### Directions
Transcribe the entries, keeping every character the same.

### Provided entries
amorphous SiO2 with 4.1 OH per nm², band of the rock of CH3 bonded to N (mixed with the antisymmetric deformation of CH3 bonded to N; the highest in wavenumber of 3 such; 2 modes per cell) at the reacting site before the step O-H* + O-Hf(C5H5)(NMe2)2* → (O)2Hf(C5H5)(NMe2)* + HNMe2 (earlier: HfCp(NMe2)3 binds at O-H and loses NMe2 as HNMe2), 1.5 nm² cell / rev-vdW-DF2 (remark: such values missed their lab check in r2SCAN+rVV10; one small patch, and a learned potential made the glass) / intensity-weighted band center in the harmonic approximation 1236 cm^-1
Si(110) surface with all other sites capped by H, band of the symmetric B-H stretch of BH2 bonded to Si (one mode per cell) at the reacting site after the step BH3(g) → BH2* + H* (at two bonded surface atoms (bare Si and bare Si)), 1.3 nm² surface cell / GGA-PBEsol (remark: the product may have lower forms) / harmonic wavenumber 2498 cm^-1
beta-silicon nitride (space group P6₃/m), C at the Si position (C_Si), charge +1, Cs symmetry, local vibrational mode: the highest of 2, mainly a stretch of N-C / HSE06 at r²SCAN's lattice / harmonic wavenumber 1305 cm^-1
hydroxylated m-HfO₂(1̄11) surface (OH coverage: 2.3 nm⁻² terminal, 2.3 nm⁻² bridging), band of the bend of OH bonded to two Hf (mixed with the bend of CH bonded to two C; the higher in wavenumber of 2 such; one mode per cell) at the reacting site after the step OH* + aniline → NHPh* + H2O, 1.3 nm² surface cell / GGA-PBEsol (remark: such values missed their lab check in r2SCAN+rVV10; the product may have lower forms) / harmonic wavenumber 924 cm^-1
InGaZnO4 (space group P2/m), vacancy of O next to interstitial H, Ga and Zn ordered in rows, charge +1, Cs symmetry, local vibrational mode: the 3rd highest of 3 / r2SCAN meta-GGA / harmonic wavenumber 842 cm^-1 / ω_harm (84-site cell, 1 k-point) 864 cm^-1
H/4H-SiC(0001) (1 ML, Si on-top sites), band of the antisymmetric deformation of CH3 bonded to Si (6 modes per cell) at the reacting site after the step Si-H* + SiMe3(NMe2) → Si-SiMe3* + HNMe2, 1.0 nm² surface cell / rev-vdW-DF2 (remark: the product may have lower forms) / intensity-weighted band center in the harmonic approximation 1406 cm^-1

### Result
amorphous SiO2 with 4.1 OH per nm², band of the rock of CH3 bonded to N (mixed with the antisymmetric deformation of CH3 bonded to N; the highest in wavenumber of 3 such; 2 modes per cell) at the reacting site before the step O-H* + O-Hf(C5H5)(NMe2)2* → (O)2Hf(C5H5)(NMe2)* + HNMe2 (earlier: HfCp(NMe2)3 binds at O-H and loses NMe2 as HNMe2), 1.5 nm² cell / rev-vdW-DF2 (remark: such values missed their lab check in r2SCAN+rVV10; one small patch, and a learned potential made the glass) / intensity-weighted band center in the harmonic approximation 1236 cm^-1
Si(110) surface with all other sites capped by H, band of the symmetric B-H stretch of BH2 bonded to Si (one mode per cell) at the reacting site after the step BH3(g) → BH2* + H* (at two bonded surface atoms (bare Si and bare Si)), 1.3 nm² surface cell / GGA-PBEsol (remark: the product may have lower forms) / harmonic wavenumber 2498 cm^-1
beta-silicon nitride (space group P6₃/m), C at the Si position (C_Si), charge +1, Cs symmetry, local vibrational mode: the highest of 2, mainly a stretch of N-C / HSE06 at r²SCAN's lattice / harmonic wavenumber 1305 cm^-1
hydroxylated m-HfO₂(1̄11) surface (OH coverage: 2.3 nm⁻² terminal, 2.3 nm⁻² bridging), band of the bend of OH bonded to two Hf (mixed with the bend of CH bonded to two C; the higher in wavenumber of 2 such; one mode per cell) at the reacting site after the step OH* + aniline → NHPh* + H2O, 1.3 nm² surface cell / GGA-PBEsol (remark: such values missed their lab check in r2SCAN+rVV10; the product may have lower forms) / harmonic wavenumber 924 cm^-1
InGaZnO4 (space group P2/m), vacancy of O next to interstitial H, Ga and Zn ordered in rows, charge +1, Cs symmetry, local vibrational mode: the 3rd highest of 3 / r2SCAN meta-GGA / harmonic wavenumber 842 cm^-1 / ω_harm (84-site cell, 1 k-point) 864 cm^-1
H/4H-SiC(0001) (1 ML, Si on-top sites), band of the antisymmetric deformation of CH3 bonded to Si (6 modes per cell) at the reacting site after the step Si-H* + SiMe3(NMe2) → Si-SiMe3* + HNMe2, 1.0 nm² surface cell / rev-vdW-DF2 (remark: the product may have lower forms) / intensity-weighted band center in the harmonic approximation 1406 cm^-1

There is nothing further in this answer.